→ ABOUT THIS TASK
Go through the data below and gather each line containing "check".

*** SOURCE INFORMATION Section Begins ***

Estimates, from a fitted model

Table. ML-estimated ΔH_f [eV/atom].
CaGeN2: -0.84
GeW3 (No. 223): 0.00
SrCe0.86Y0.14O2.975: -3.53
AgCOAs: -0.16
Mn5Yb: -0.10
Fe2Na4Br4O3: -1.63
Ag3S2: -0.11
Bi2La: -0.81
Al1.61Fe0.39O3: -3.10
Ag3SbO4: -0.80
AgPO2: -1.51
CoCeO: -2.01
Au3Y5: -0.73
CdRb4O4: -1.26
MgHF0.98I0.02: -2.09
Rb12Si4S13 (No. 217): -1.38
crystal  theory  remark  ideal work of separation [J m⁻²]
YPd₃(100) [Pm-3m] on an As₂O₅(100) [P2₁2₁2₁] substrate  ML-r2SCAN+rVV10  this method failed a lab check  3.06
Zn₂SnO₄(100) [Imma] [spinel (110)] on a LaCuOS(101) [P4/nmm] substrate  ML-r2SCAN+rVV10  this method failed a lab check  1.47
Cu₂ZnSnS₄(100) [I-4] on a SnO₂(100) [P4₂/mnm] substrate  ML-r2SCAN+rVV10  this method failed a lab check  1.06
NaBr(100) [Fm-3m] on a BaBiO₃(010) [C2/m] substrate, lattice match 3  ML-r2SCAN+rVV10  this method failed a lab check  0.51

{"compound": "TmN", "space_group": "Pm-3m", "method": "ML-r2SCAN+rVV10", "R(633 nm) [%]": 22.1}
{"compound": "MoPt₂Zr", "space_group": "P4/mmm, no. 123", "method": "ML-r²SCAN", "R(633 nm) [%]": 58.8}
{"compound": "Na₄Pt", "space_group": "Im3̄m, no. 229", "method": "ML-r²SCAN", "R(633 nm) [%]": 73.4}
{"compound": "YMgIr", "space_group": "P4/nmm", "method": "ML-r²SCAN", "R(633 nm) [%]": 58.6}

Estimates, from a fitted model

Columns: ML-estimated C44 [GPa]; ML-estimated highest phonon frequency [THz]; ML-estimated polycrystalline bulk modulus [GPa]
IrTiO₄ (I4₁/amd) is 90 23.5 250
ordered Hf₀.₅Ti₀.₅Si is 100 13.5 150
Nb₀.₃₄Mo₀.₆₆ is 65 9.32 250
Ar₀.₉₇V₀.₀₃ is 2.0 8.16 2.9
MgB₄O₇ is 130 37.4 210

*** SOURCE INFORMATION Section Ends ***

→ REPLY
YPd₃(100) [Pm-3m] on an As₂O₅(100) [P2₁2₁2₁] substrate  ML-r2SCAN+rVV10  this method failed a lab check  3.06
Zn₂SnO₄(100) [Imma] [spinel (110)] on a LaCuOS(101) [P4/nmm] substrate  ML-r2SCAN+rVV10  this method failed a lab check  1.47
Cu₂ZnSnS₄(100) [I-4] on a SnO₂(100) [P4₂/mnm] substrate  ML-r2SCAN+rVV10  this method failed a lab check  1.06
NaBr(100) [Fm-3m] on a BaBiO₃(010) [C2/m] substrate, lattice match 3  ML-r2SCAN+rVV10  this method failed a lab check  0.51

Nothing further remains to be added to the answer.